§ Work required
Which lines run from the line with "10. polar orthorhombic" through the line with "charges 8.4 μC/cm²" in the entries below? Print them exactly, both ends included, and nothing more.

§ Stored data
Simulation summary

1. Ru (0001), bare, bis(cyclopentadienyl)ruthenium adsorbed on a full inhibitor layer of trimethoxy(propyl)silane (bound by Si(nPr)(OMe)3 → SiC6H15O3* + ½ H2; 1.9 per nm²), 1.57 nm² surface unit cell, gas-phase pressure of 10 Pa: transition-state theory on optB88-vdW//r²SCAN+rVV10 (remark: not checked against measurements; with estimated vibrations) log10 of the equilibrium fractional coverage by the intact molecule at 250 °C, ignoring reactions -4.9
2. the gas-phase reaction TiCp(OMe)3 → TiCpH(OMe)2 + HCHO: transition-state theory on r²SCAN-D4//PBE0-D3(BJ) (remark: not checked against measurements; the saddle lies below the separated products) log10 of the first-order rate coefficient at the high-pressure limit, in s⁻¹, at 200 °C -11.8, log10 of the first-order rate coefficient at the high-pressure limit, in s⁻¹, at 300 °C -7.5, log10 of the first-order rate coefficient at the high-pressure limit, in s⁻¹, at 400 °C -4.5
3. HCl adsorbed on the Rh(111) surface precovered with 6.0 × 10^14 N atoms/cm², cell cross-section 1.01 nm^2: optB88-vdW//rev-vdW-DF2 (remark: the same calculation in rev-vdW-DF2 missed its lab check on clean surfaces; the layer has a lower arrangement that the search missed) adsorbate binding energy (negative = attractive) -0.56 eV, adsorption energy difference from the bare surface (positive if weaker) -0.21 eV
4. OH substituting for S in freestanding monolayer 2H-MoS$_{2}$: r²SCAN+rVV10 (remark: the carrier is lower when delocalised; such values missed their lab check) (0/-) CTL above the VBM 2.17 eV, (0/-) CTL below the CBM -0.40 eV, position of the 0/-1 defect transition level relative to E$_{vac}$ -3.99 eV
5. baddeleyite-type hafnia, niobium substitutional on hafnium paired with a carbon substitutional on oxygen, defect charge -1, O site with CN = 4, C1 point symmetry: PBEsol at r²SCAN's lattice carbon–niobium bond distance in the defect center 1.931 Å
6. HfNiGa (P$\bar{6}$2m), r2SCAN-relaxed structure: r²SCAN+SOC Fermi velocity averaged over the Fermi surface 4.72 ×10⁵ m/s
7. breakup of the free negative ion SiHCl$_{2}$Br⁻ into SiHCl$_{2}$ and Br⁻ fragments: ωB97M-V//ωB97X-D3(BJ) (remark: not checked against measurements) 0 K dissociation energy 1.37 eV
8. 3C-SiC (F-43m) with Bi on 3.12% of the C sites (1.5×10²¹ cm⁻³), periodic array of neutral dopants, at the undoped r2SCAN lattice, no spin-orbit coupling: LAK on r²SCAN geometries (remark: not checked against measurements; the valence band edge is ill-defined) energy shift upon doping of the lowest component of the split valence band maximum -0.406 eV, spectral weight of the lowest VBM-derived level 58 %, doping-induced shift of the second-lowest sublevel of the split valence band edge 0.669 eV, Bloch spectral weight of the second level of the split VBM in order of increasing energy 38 %
9. Zn(acac)2 adsorbed on hydroxylated α-Al$_{2}$O$_{3}$(0001), with 15.3 bridging OH per nm², intact molecule, surface coverage 0.73 nm^-2: r²SCAN+rVV10 minimum Zn-O distance between adsorbate Zn and surface O 2.05 Å, minimum H-bond length, surface O-H···O (H···acceptor distance) 1.87 Å, largest Δd(Zn-O) on adsorption 0.095 Å, largest Δd(C-H) on adsorption 0.010 Å
10. polar orthorhombic zirconium dioxide, cobalt at an interstitial site: hybrid DFT (HSE06) (remark: a lower state may be missing; this method missed its lab check on levels) 300 K emission peak width (FWHM) for capture of a VBM hole by the +1 charge state 0.67 eV
11. AlN(0001), with NH2 on three in four of the top Al atoms and NH3 on the rest, butylphosphonic acid adsorbed, 1.00 nm² cell: transition-state theory on rev-vdW-DF2//r²SCAN+rVV10 (remark: not checked against measurements; the polar slab has an unscreened field) activation energy for molecular desorption from the Arrhenius equation at 250 °C 0.88 eV, log10 of the rate coefficient for molecular desorption in s⁻¹ at 150 °C 9.6, log10 of the rate coefficient for molecular desorption in s⁻¹ at 250 °C 11.6, log10 of the rate coefficient for molecular desorption in s⁻¹ at 350 °C 12.9
12. the gas-phase reaction MoCl5 → MoCl4 + Cl: a collision-limit estimate on PBE0-D3(BJ) (remark: not checked against measurements) log10(k∞,max/s⁻¹) at 200 °C -3.1, log10(k∞,max/s⁻¹) at 300 °C 0.3, log10(k∞,max/s⁻¹) at 400 °C 2.7
13. O interstitial in amorphous In-Ga-O (In:Ga = 2:1), site geometry at q = 0: peroxide, O(1)–In 2.26, 2.35 Å, O(2)–Ga 1.93 Å, O(2)–In 2.21, 2.40 Å: HISS (remark: a learned potential made the glass; not checked against measurements, and a related check on crystals missed; one site in one model; includes a lasting rearrangement of the glass) (0/2-) CTL below the CBM 1.79 eV, (0/2-) CTL above the VBM 1.73 eV
14. TiO$_{2}$ (rutile phase, 8-f.u. supercell, 1 Ti replaced with Ge), (110) film coherently strained to RuO$_{2}$, space group Cm, axes of the ideal rutile cell with a ≤ b: r²SCAN+rVV10 (remark: not checked against measurements; for one orientation of the dopants; the cell is polar, so this may be a frozen ferroelectric's response; undoped rutile TiO2 comes out much too soft; includes local shifts around the defects) ionic polarization calculated from formal charges 8.4 μC/cm²
15. PbTiO$_{3}$(001) thin-film capacitor (polar tetragonal P4mm phase) with Ir-terminated IrAl(001) electrodes at zero bias (short circuit), 17 cation layers, PbO-terminated, CsCl-type IrAl strained to match the film, abrupt interfaces, single domain: PBEsol on r²SCAN+rVV10 geometries (remark: the same calculation in r2SCAN+rVV10 missed its lab check; the electrode is strained by up to 8.3%; sensitive to the k-mesh; includes any change in the interface's bonding) n-type Schottky barrier for P away from the electrode relative to P toward it 0.04 eV
16. substitutional Sn on one Al site 1.1 Å below the Al-terminated Al$_{3}$Ti(110) surface: RPBE on rescaled rev-vdW-DF2 geometries (remark: the same calculation in rev-vdW-DF2 missed its lab check on pure metals) formation energy of substitutional Sn on the Al site (relative to bulk solid α-Sn and Al) 0.18 eV, energy of segregation from the corresponding site 4.0 Å deep to this site (negative if favorable) -0.49 eV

According to r2SCAN, a Va_{Si} (q = 0) center (site 12 of 15) in ordered Ge0.0625Si0.9375 (space group Cm) (supercell of 48 atoms, under silicon-rich conditions) (remark: doubtful) has a formation energy of 3.03 eV.
At the rev-vdW-DF2 level, SiGe3P4Br4 (space group C2) shows a density of 3.395 g/cm³, a mean distance to the nearest neighbour of 2.268 Å, a lattice constant a of 7.953 Å, a lattice constant b of 11.63 Å, a lattice constant c of 7.491 Å and a β of the conventional cell of 103.3 °.
According to HSE06, a 2D slab of β-gallium monoselenide (space group P63/mmc) (3-layer stack) has an electron affinity of 3.71 eV. When GaSe (phase not stated) is measured, the electron affinity is 3.35 eV.
At the PBEsol level, ordered Ga0.25Al0.75N(100) surface (space group Pmn21) (6.3 Å thick film) shows an ionization potential of 5.90 eV.
At the r²SCAN+SOC level, Si5C4Ge (space group Cm) shows a density of states within about 0.4 eV of the Fermi level of 0.076 states/eV per atom.
According to HSE06, the (11-20) surface of Zn2STe (space group P3m1) (6.1 Å film) has an ionization potential of 6.16 eV.
At the r2SCAN level, In2AlAs2Sb(11-20) surface (space group P3m1) (8.6 Å thick film) shows an ionization potential of 5.09 eV.
At the SevenNet-0 (machine-learned potential) level, a Va_{C} (q = 0) center in Al2CO (aluminium monoxycarbide) (space group P-6m2) (32-atom simulation cell, with respect to the elemental phases) shows a formation energy of 2.96 eV.
At the HSE06@PBE level, Ga5Al3Se6S2 (space group P3m1) shows a computed widest gap near the Fermi level of 1.692 eV and a computed gap between filled and empty levels of 1.692 eV.
At the AM05 level, a Br_{i} (q = 0) center in SrHBr (strontium hydride bromide) (space group P4/nmm) (supercell size: 24 atoms) (remark: doubtful: a label or description may not fit the structure that was computed) shows a net spin moment of the cell of 1 μB and a largest spin moment on one atom of 0.177 μB.
At the PBE level, an Ag_{Ir} center in Al2Ir (space group P4/mmm) (1 out of 8) shows a substitution energy of 2.82 eV.
At the PBEsol level, a 2D slab of WSeTe (remark: doubtful) shows an electron affinity of 3.86 eV.
According to PET-MAD-S 1.6 (machine-learned potential), ordered In0.75Ga0.25Sb (space group P-43m) has a Poisson's ratio (Hill average) of 0.287, a Vickers hardness (empirical estimate) of 3.270 GPa, a longitudinal speed of sound in a polycrystal of 3.598 km/s, a transverse speed of sound in a polycrystal of 1.967 km/s and an elastic Debye temperature of 202.7 K.
At the GW (G₀W₀@PBE) level, CuAu-ordered InGaP2 (space group P-4m2) shows a computed band gap of 1.62 eV. Experiment gives Ga0.5In0.5P (alloy, F-43m) a band gap of 1.85 eV (direct).
At the r2SCAN level, Si2GeO6 (space group C2) shows a volume of 12.9 Å³/atom.
At the WC level, AlB2-type niobium diboride(11-20) surface (space group P6/mmm) (6.2 Å thick film) shows a work function of 4.75 eV. In experiments on NbB2 (P6/mmm), the work function is 4.03 eV (extrapolated to 0 K from linear high-temperature dependence).
According to PBE, Pb2SnS2Te(11-20) surface (space group P3m1) (8.7 Å thick film) has an ionization potential of 4.44 eV.
According to MACE-MPA-0 (machine-learned potential), a Va_{Si} (q = 0) center in ordered Ge1.5Si1.5N4 (space group R-3m) (28-atom simulation cell, with respect to the elemental phases) has a formation energy of 8.73 eV.
At the PBE level, Pb3SeTe2(11-20) surface (space group P-3m1) (9.1 Å thick film) shows a mean distance to the nearest neighbour of 2.979 Å, a distance between the film's outermost nuclei of 7.241 Å and a shortest distance between two atoms of 2.881 Å.
At the LDA level, a 2D slab of ordered InSe0.5S0.5 (space group R3m) (1-layer) shows a hole mass (harmonic mean over directions) of 3.625 m_e.
According to r2SCAN, Mo2CoS4(001) surface (space group C2/m) (16.1 Å thick film) has a work function of 5.11 eV.
According to revTPSS, thortveitite-type magnesium diarsenate(110) surface (space group C2/m) (10.2 Å thick film) (remark: doubtful: it includes the strain energy of another functional's geometry) has a surface energy of 0.48 J/m2.
According to MACE-MPA-0 (machine-learned potential), B33 ZrNi(110) surface (12.5 Å thick film) has a surface energy of 1.87 J/m2.
According to PBE, Ga5AlN6(10-10) surface (space group P31m) (4.8 Å thick film) has an electron affinity of 4.25 eV.
At the revPBE level, ordered Ga0.8Al0.2P(100) surface (space group Imm2) (7.8 Å thick film) shows an ionization potential of 5.42 eV.
According to LDA, Au3AgIn(11-20) surface (space group P3m1) (9.2 Å thick film) has a work function of 4.92 eV.
According to r2SCAN, MoSi2C3(010) surface (space group Imm2) (14.4 Å thick film) has a work function of 5.23 eV.
According to optB88-vdW, ZnSnSb2 (space group I-42d) (remark: doubtful: the k-points may have missed a band edge, or a crossing of bands) has a computed gap between filled and empty levels of 0.032 eV.
According to PET-OMAD-S (machine-learned potential), an Y_{Lu} center in fluorite-type lutetium dihydride (space group Fm-3m) (1 out of 8) has a substitution energy of -0.47 eV.
According to r2SCAN, a Va_{Mg} (q = 0) center in ordered Mg0.5Zn0.5Se (space group R-3m) (supercell size: 28 atoms) has a mean outward shift of the defect site's first shell of neighbours of 0.089 Å and a largest shift of a host atom of 0.106 Å.
According to r²SCAN+rVV10, ordered InSe0.25S0.75 (space group R3m) has a volume of 27.1 Å³/atom.
According to PBE+D3(BJ), TaMo3S8 (space group Pmm2) has a lattice constant a of 3.191 Å, a lattice constant b of 11.95 Å and a lattice constant c of 5.532 Å.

§ Task solution
10. polar orthorhombic zirconium dioxide, cobalt at an interstitial site: hybrid DFT (HSE06) (remark: a lower state may be missing; this method missed its lab check on levels) 300 K emission peak width (FWHM) for capture of a VBM hole by the +1 charge state 0.67 eV
11. AlN(0001), with NH2 on three in four of the top Al atoms and NH3 on the rest, butylphosphonic acid adsorbed, 1.00 nm² cell: transition-state theory on rev-vdW-DF2//r²SCAN+rVV10 (remark: not checked against measurements; the polar slab has an unscreened field) activation energy for molecular desorption from the Arrhenius equation at 250 °C 0.88 eV, log10 of the rate coefficient for molecular desorption in s⁻¹ at 150 °C 9.6, log10 of the rate coefficient for molecular desorption in s⁻¹ at 250 °C 11.6, log10 of the rate coefficient for molecular desorption in s⁻¹ at 350 °C 12.9
12. the gas-phase reaction MoCl5 → MoCl4 + Cl: a collision-limit estimate on PBE0-D3(BJ) (remark: not checked against measurements) log10(k∞,max/s⁻¹) at 200 °C -3.1, log10(k∞,max/s⁻¹) at 300 °C 0.3, log10(k∞,max/s⁻¹) at 400 °C 2.7
13. O interstitial in amorphous In-Ga-O (In:Ga = 2:1), site geometry at q = 0: peroxide, O(1)–In 2.26, 2.35 Å, O(2)–Ga 1.93 Å, O(2)–In 2.21, 2.40 Å: HISS (remark: a learned potential made the glass; not checked against measurements, and a related check on crystals missed; one site in one model; includes a lasting rearrangement of the glass) (0/2-) CTL below the CBM 1.79 eV, (0/2-) CTL above the VBM 1.73 eV
14. TiO$_{2}$ (rutile phase, 8-f.u. supercell, 1 Ti replaced with Ge), (110) film coherently strained to RuO$_{2}$, space group Cm, axes of the ideal rutile cell with a ≤ b: r²SCAN+rVV10 (remark: not checked against measurements; for one orientation of the dopants; the cell is polar, so this may be a frozen ferroelectric's response; undoped rutile TiO2 comes out much too soft; includes local shifts around the defects) ionic polarization calculated from formal charges 8.4 μC/cm²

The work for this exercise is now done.